TASK GOAL: From the line containing "At the ML-r2SCAN+rVV10 level, 2L-TaNi2Te3" down to the line containing "At the ML-r2SCAN+rVV10 level, 2L-ReSeS" in the records below, reproduce every line exactly, ends included, and omit all others.

RECORDS TO USE:
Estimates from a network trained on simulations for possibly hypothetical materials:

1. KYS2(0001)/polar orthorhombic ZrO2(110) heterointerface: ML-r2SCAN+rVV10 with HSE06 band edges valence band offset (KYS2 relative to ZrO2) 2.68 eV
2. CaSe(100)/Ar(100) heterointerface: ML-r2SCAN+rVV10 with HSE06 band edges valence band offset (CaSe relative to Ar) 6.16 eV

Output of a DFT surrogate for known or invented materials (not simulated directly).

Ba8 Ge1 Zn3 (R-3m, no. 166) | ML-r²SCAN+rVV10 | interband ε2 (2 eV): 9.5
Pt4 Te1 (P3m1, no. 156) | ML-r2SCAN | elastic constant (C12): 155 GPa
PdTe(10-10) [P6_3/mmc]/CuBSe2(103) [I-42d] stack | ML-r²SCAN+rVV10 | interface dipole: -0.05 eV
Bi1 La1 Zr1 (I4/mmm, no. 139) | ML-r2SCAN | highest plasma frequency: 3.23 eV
--
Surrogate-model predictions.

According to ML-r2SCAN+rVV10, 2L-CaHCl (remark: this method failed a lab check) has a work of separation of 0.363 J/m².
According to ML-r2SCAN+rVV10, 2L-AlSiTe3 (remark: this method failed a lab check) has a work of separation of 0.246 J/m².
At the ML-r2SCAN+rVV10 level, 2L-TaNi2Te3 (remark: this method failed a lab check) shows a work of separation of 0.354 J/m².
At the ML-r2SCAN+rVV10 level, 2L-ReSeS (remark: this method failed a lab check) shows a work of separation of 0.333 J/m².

EXERCISE RESULT:
At the ML-r2SCAN+rVV10 level, 2L-TaNi2Te3 (remark: this method failed a lab check) shows a work of separation of 0.354 J/m².
At the ML-r2SCAN+rVV10 level, 2L-ReSeS (remark: this method failed a lab check) shows a work of separation of 0.333 J/m².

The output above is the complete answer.